• _Work instructions_:
Print every line below without adding or leaving out a single word.

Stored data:
======
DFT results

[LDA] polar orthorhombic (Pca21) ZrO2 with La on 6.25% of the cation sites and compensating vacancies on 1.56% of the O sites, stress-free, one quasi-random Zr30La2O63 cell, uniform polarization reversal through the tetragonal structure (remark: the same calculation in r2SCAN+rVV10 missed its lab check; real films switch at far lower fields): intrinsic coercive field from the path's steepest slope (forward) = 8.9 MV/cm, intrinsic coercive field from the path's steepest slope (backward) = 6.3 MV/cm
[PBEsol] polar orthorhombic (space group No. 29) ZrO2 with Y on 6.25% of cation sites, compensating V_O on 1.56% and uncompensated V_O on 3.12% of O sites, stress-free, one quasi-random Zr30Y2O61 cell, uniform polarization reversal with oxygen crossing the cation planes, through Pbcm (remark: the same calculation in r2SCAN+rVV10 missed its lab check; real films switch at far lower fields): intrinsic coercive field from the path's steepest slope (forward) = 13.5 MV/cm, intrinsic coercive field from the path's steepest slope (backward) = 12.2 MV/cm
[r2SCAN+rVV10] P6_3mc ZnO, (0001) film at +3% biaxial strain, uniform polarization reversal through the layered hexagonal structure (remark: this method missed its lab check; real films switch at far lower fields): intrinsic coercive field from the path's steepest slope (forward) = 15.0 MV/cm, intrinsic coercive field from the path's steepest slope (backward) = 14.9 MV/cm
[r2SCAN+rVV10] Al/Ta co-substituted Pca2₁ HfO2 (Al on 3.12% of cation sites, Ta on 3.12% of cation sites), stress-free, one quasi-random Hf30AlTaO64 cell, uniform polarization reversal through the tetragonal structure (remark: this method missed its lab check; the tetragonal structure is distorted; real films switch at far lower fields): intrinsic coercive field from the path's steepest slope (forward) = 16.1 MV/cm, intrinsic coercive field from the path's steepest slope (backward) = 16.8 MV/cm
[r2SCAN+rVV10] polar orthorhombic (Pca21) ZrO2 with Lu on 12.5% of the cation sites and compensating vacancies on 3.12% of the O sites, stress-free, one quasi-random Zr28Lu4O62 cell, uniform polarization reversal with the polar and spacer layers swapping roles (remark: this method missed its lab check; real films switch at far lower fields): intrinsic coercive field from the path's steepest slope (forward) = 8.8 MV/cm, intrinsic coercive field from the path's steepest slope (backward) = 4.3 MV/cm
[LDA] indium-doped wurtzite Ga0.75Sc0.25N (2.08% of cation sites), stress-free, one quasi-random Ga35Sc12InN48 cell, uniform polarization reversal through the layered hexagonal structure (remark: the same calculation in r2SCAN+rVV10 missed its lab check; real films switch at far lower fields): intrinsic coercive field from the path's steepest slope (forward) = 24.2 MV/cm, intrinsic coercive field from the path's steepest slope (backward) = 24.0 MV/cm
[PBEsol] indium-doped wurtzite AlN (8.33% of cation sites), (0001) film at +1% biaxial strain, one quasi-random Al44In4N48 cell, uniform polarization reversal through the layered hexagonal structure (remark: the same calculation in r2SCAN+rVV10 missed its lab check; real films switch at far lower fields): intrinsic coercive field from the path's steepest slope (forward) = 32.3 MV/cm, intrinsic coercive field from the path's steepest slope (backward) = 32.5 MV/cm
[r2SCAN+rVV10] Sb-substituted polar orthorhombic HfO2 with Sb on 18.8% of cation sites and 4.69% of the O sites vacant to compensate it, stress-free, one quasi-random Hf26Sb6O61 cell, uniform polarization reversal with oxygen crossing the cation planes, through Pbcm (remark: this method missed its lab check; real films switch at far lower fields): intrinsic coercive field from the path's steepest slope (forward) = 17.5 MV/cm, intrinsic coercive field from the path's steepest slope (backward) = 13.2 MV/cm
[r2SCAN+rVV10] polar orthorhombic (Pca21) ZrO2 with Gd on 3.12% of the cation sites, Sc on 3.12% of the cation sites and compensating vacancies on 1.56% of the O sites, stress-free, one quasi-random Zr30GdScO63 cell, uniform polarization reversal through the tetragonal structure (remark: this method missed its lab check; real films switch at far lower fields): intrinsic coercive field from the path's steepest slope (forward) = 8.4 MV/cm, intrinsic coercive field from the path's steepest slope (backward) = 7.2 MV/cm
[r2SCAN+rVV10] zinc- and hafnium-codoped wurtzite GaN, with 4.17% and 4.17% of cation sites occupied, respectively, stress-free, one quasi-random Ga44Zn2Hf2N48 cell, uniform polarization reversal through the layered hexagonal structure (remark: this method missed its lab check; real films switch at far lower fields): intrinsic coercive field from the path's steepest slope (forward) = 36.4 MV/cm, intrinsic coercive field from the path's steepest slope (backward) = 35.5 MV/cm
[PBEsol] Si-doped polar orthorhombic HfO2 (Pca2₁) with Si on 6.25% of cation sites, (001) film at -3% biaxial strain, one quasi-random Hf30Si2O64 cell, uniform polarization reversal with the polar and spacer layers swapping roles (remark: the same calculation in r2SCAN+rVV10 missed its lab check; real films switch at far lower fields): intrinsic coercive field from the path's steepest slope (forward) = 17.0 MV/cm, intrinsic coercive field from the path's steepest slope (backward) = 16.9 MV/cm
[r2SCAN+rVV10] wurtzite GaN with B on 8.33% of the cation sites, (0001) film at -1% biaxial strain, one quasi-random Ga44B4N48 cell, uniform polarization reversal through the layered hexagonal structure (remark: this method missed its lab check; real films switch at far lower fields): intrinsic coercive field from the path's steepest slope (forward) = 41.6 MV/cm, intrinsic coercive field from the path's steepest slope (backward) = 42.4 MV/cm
======
• _Exercise answer_:
DFT results

[LDA] polar orthorhombic (Pca21) ZrO2 with La on 6.25% of the cation sites and compensating vacancies on 1.56% of the O sites, stress-free, one quasi-random Zr30La2O63 cell, uniform polarization reversal through the tetragonal structure (remark: the same calculation in r2SCAN+rVV10 missed its lab check; real films switch at far lower fields): intrinsic coercive field from the path's steepest slope (forward) = 8.9 MV/cm, intrinsic coercive field from the path's steepest slope (backward) = 6.3 MV/cm
[PBEsol] polar orthorhombic (space group No. 29) ZrO2 with Y on 6.25% of cation sites, compensating V_O on 1.56% and uncompensated V_O on 3.12% of O sites, stress-free, one quasi-random Zr30Y2O61 cell, uniform polarization reversal with oxygen crossing the cation planes, through Pbcm (remark: the same calculation in r2SCAN+rVV10 missed its lab check; real films switch at far lower fields): intrinsic coercive field from the path's steepest slope (forward) = 13.5 MV/cm, intrinsic coercive field from the path's steepest slope (backward) = 12.2 MV/cm
[r2SCAN+rVV10] P6_3mc ZnO, (0001) film at +3% biaxial strain, uniform polarization reversal through the layered hexagonal structure (remark: this method missed its lab check; real films switch at far lower fields): intrinsic coercive field from the path's steepest slope (forward) = 15.0 MV/cm, intrinsic coercive field from the path's steepest slope (backward) = 14.9 MV/cm
[r2SCAN+rVV10] Al/Ta co-substituted Pca2₁ HfO2 (Al on 3.12% of cation sites, Ta on 3.12% of cation sites), stress-free, one quasi-random Hf30AlTaO64 cell, uniform polarization reversal through the tetragonal structure (remark: this method missed its lab check; the tetragonal structure is distorted; real films switch at far lower fields): intrinsic coercive field from the path's steepest slope (forward) = 16.1 MV/cm, intrinsic coercive field from the path's steepest slope (backward) = 16.8 MV/cm
[r2SCAN+rVV10] polar orthorhombic (Pca21) ZrO2 with Lu on 12.5% of the cation sites and compensating vacancies on 3.12% of the O sites, stress-free, one quasi-random Zr28Lu4O62 cell, uniform polarization reversal with the polar and spacer layers swapping roles (remark: this method missed its lab check; real films switch at far lower fields): intrinsic coercive field from the path's steepest slope (forward) = 8.8 MV/cm, intrinsic coercive field from the path's steepest slope (backward) = 4.3 MV/cm
[LDA] indium-doped wurtzite Ga0.75Sc0.25N (2.08% of cation sites), stress-free, one quasi-random Ga35Sc12InN48 cell, uniform polarization reversal through the layered hexagonal structure (remark: the same calculation in r2SCAN+rVV10 missed its lab check; real films switch at far lower fields): intrinsic coercive field from the path's steepest slope (forward) = 24.2 MV/cm, intrinsic coercive field from the path's steepest slope (backward) = 24.0 MV/cm
[PBEsol] indium-doped wurtzite AlN (8.33% of cation sites), (0001) film at +1% biaxial strain, one quasi-random Al44In4N48 cell, uniform polarization reversal through the layered hexagonal structure (remark: the same calculation in r2SCAN+rVV10 missed its lab check; real films switch at far lower fields): intrinsic coercive field from the path's steepest slope (forward) = 32.3 MV/cm, intrinsic coercive field from the path's steepest slope (backward) = 32.5 MV/cm
[r2SCAN+rVV10] Sb-substituted polar orthorhombic HfO2 with Sb on 18.8% of cation sites and 4.69% of the O sites vacant to compensate it, stress-free, one quasi-random Hf26Sb6O61 cell, uniform polarization reversal with oxygen crossing the cation planes, through Pbcm (remark: this method missed its lab check; real films switch at far lower fields): intrinsic coercive field from the path's steepest slope (forward) = 17.5 MV/cm, intrinsic coercive field from the path's steepest slope (backward) = 13.2 MV/cm
[r2SCAN+rVV10] polar orthorhombic (Pca21) ZrO2 with Gd on 3.12% of the cation sites, Sc on 3.12% of the cation sites and compensating vacancies on 1.56% of the O sites, stress-free, one quasi-random Zr30GdScO63 cell, uniform polarization reversal through the tetragonal structure (remark: this method missed its lab check; real films switch at far lower fields): intrinsic coercive field from the path's steepest slope (forward) = 8.4 MV/cm, intrinsic coercive field from the path's steepest slope (backward) = 7.2 MV/cm
[r2SCAN+rVV10] zinc- and hafnium-codoped wurtzite GaN, with 4.17% and 4.17% of cation sites occupied, respectively, stress-free, one quasi-random Ga44Zn2Hf2N48 cell, uniform polarization reversal through the layered hexagonal structure (remark: this method missed its lab check; real films switch at far lower fields): intrinsic coercive field from the path's steepest slope (forward) = 36.4 MV/cm, intrinsic coercive field from the path's steepest slope (backward) = 35.5 MV/cm
[PBEsol] Si-doped polar orthorhombic HfO2 (Pca2₁) with Si on 6.25% of cation sites, (001) film at -3% biaxial strain, one quasi-random Hf30Si2O64 cell, uniform polarization reversal with the polar and spacer layers swapping roles (remark: the same calculation in r2SCAN+rVV10 missed its lab check; real films switch at far lower fields): intrinsic coercive field from the path's steepest slope (forward) = 17.0 MV/cm, intrinsic coercive field from the path's steepest slope (backward) = 16.9 MV/cm
[r2SCAN+rVV10] wurtzite GaN with B on 8.33% of the cation sites, (0001) film at -1% biaxial strain, one quasi-random Ga44B4N48 cell, uniform polarization reversal through the layered hexagonal structure (remark: this method missed its lab check; real films switch at far lower fields): intrinsic coercive field from the path's steepest slope (forward) = 41.6 MV/cm, intrinsic coercive field from the path's steepest slope (backward) = 42.4 MV/cm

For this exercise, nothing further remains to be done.